Problem to solve:
Search the entries below for the string "cell" and copy the lines that hold it.

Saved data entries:
--- START ---

Simulation summary

Ag6Al in R-3, (11-20) surface, 3.8 Å film / r2SCAN+SOC (remark: doubtful) / N(E) within ~0.2 eV of E_F: 0.288 states/eV per atom
Mn5Ir in P-62m, Zn-on-Mn substitution (next to 2 Ir and 10 Mn), 1-in-30 replacement / MS-B86bl / N(E) within ~0.4 eV of E_F: 1.191 states/eV per atom
Hf2ZnIn in P4/mmm, (110) surface, 10.7 Å film / HISS / E_vac − E_F: 4.13 eV
NaAgO in Cmme, neutral Ag self-interstitial, 24 atoms/cell / HSE06 / calculated largest gap near E_F: 1.484 eV / calculated E_LUMO − E_HOMO: 0.000 eV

amorphous SiO2 surface model (OH coverage = 4.1 nm⁻²), band of the antisymmetric Si-O stretch of O bonded to two Si (the lower in wavenumber of 2 such; one mode per cell) at the reacting site after the step O-H* + O-SiCl3* → (O)2SiCl2* + HCl (earlier: SiCl4 binds at O-H and loses Cl as HCl), 1.5 nm² surface cell by r2SCAN+rVV10 (remark: not checked against measurements; one small patch, and a learned potential made the glass; the product may have lower forms) → IR intensity per cell with the field normal to the surface 130 km/mol
(2×1) reconstruction of clean Si(001), band of the antisymmetric Ge-H stretch of GeH3 bonded to Ge (2 modes per cell) at the reacting site after the step GeH4(g) → GeH3* + H* (at neighbouring atoms of two dimers in one row (bare Ge and bare Ge)), 2.4 nm² surface cell by rev-vdW-DF2 (remark: not checked against measurements; the product may have lower forms) → IR intensity per cell with the field normal to the surface 11 km/mol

DFT results

Q: What does non-SCC DFTB (tight binding) give for the SiC (0 1 0) surface (Amm2, No. 38) (9.4 Å slab)?
A: The surface energy is 2.1 J/m2.
Measurements on SiC (hexagonal, P63mc) find a mean surface energy of 3 J/m².

Task: estimate the HSE06 result for the Li2Ba2ZrS5 (0 1 0) surface (C2/m, No. 12) (8.0 Å slab).
Answer: surface energy 0.5 J/m2

Q: What does LDA give for the Cu2HgGeSSe3 (0 1 0) surface (Cm, No. 8) (16.1 Å slab) (remark: doubtful: it includes the strain energy of another functional's geometry)?
A: The surface energy is 0.7 J/m2.

Q: What does r2SCAN give for the TiNbCN (1 1 0) surface (I4_1md, No. 109) (4.6 Å slab)?
A: The surface energy is 3.2 J/m2.

Task: estimate the WC result for the Y2NiP (1 1 0) surface (Amm2, No. 38) (8.3 Å slab) (remark: doubtful: it includes the strain energy of another functional's geometry).
Answer: surface energy 1.2 J/m2

Task: estimate the r2SCAN result for the half-Heusler HoNiBi (1 1 0) surface (4.5 Å slab).
Answer: surface energy 0.8 J/m2

Q: What does HSE06 give for the LaZn2As2 (10-11) surface (P-3m1, No. 164) (9.7 Å slab) (remark: doubtful: it includes the strain energy of another functional's geometry)?
A: The surface energy is 0.5 J/m2.

Q: What does PET-MAD-S 1.6 (machine-learned potential) give for the SrCuAs (11-20) surface (P6_3/mmc, No. 194) (4.2 Å slab)?
A: The surface energy is 0.9 J/m2.

Task: estimate the PET-OMat-S (machine-learned potential) result for the (001) surface of CoSe2 (Fd-3m) (4.8 Å film).
Answer: surface energy 0.2 J/m2

Task: estimate the OFR2 result for the (100) surface of PdAu3In2 (C2/m) (12.0 Å film) (remark: doubtful: it includes the strain energy of another functional's geometry).
Answer: surface energy 1.0 J/m2

Task: estimate the r2SCAN result for the Cs3AgF4 (1 0 0) surface (Immm, No. 71) (4.0 Å slab).
Answer: surface energy 0.2 J/m2

Task: estimate the PBEsol result for the Ta4Nb4Mo (1 1 0) surface (I4/mmm, No. 139) (13.8 Å slab).
Answer: surface energy 2.4 J/m2

Q: What does HSE06 give for the K2MgGeS4 (1 0 0) surface (C2, No. 5) (7.1 Å slab)?
A: The surface energy is 0.1 J/m2.

Q: What does PET-OMAD-S (machine-learned potential) give for the Y2Te3 (0 0 1) surface (Fddd, No. 70) (12.9 Å slab)?
A: The surface energy is 0.4 J/m2.

Task: estimate the MACE-MPA-0 (machine-learned potential) result for the CdHg2SeTe2 (1 0 0) surface (Imm2, No. 44) (4.5 Å slab).
Answer: surface energy 0.1 J/m2

Task: estimate the PET-OMAD-S (machine-learned potential) result for the Y3Ag2In (1 0 1) surface (P4/mmm, No. 123) (13.7 Å slab).
Answer: surface energy 1.2 J/m2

First-principles data

Crystal	Space group	Case	Theory	Density of states within about 0.4 eV of the Fermi level [states/eV per atom]
TaCo<sub>3</sub>	I4/mmm, #139	Co-site Ir (Ir<sub>Co</sub>) (site 3 of 3), 1-in-24 replacement	hybrid DFT (HSE06)	0.452
Zr2InN	P63/mmc	-	HSEsol	0.323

--- END ---

Exercise output:
NaAgO in Cmme, neutral Ag self-interstitial, 24 atoms/cell / HSE06 / calculated largest gap near E_F: 1.484 eV / calculated E_LUMO − E_HOMO: 0.000 eV
amorphous SiO2 surface model (OH coverage = 4.1 nm⁻²), band of the antisymmetric Si-O stretch of O bonded to two Si (the lower in wavenumber of 2 such; one mode per cell) at the reacting site after the step O-H* + O-SiCl3* → (O)2SiCl2* + HCl (earlier: SiCl4 binds at O-H and loses Cl as HCl), 1.5 nm² surface cell by r2SCAN+rVV10 (remark: not checked against measurements; one small patch, and a learned potential made the glass; the product may have lower forms) → IR intensity per cell with the field normal to the surface 130 km/mol
(2×1) reconstruction of clean Si(001), band of the antisymmetric Ge-H stretch of GeH3 bonded to Ge (2 modes per cell) at the reacting site after the step GeH4(g) → GeH3* + H* (at neighbouring atoms of two dimers in one row (bare Ge and bare Ge)), 2.4 nm² surface cell by rev-vdW-DF2 (remark: not checked against measurements; the product may have lower forms) → IR intensity per cell with the field normal to the surface 11 km/mol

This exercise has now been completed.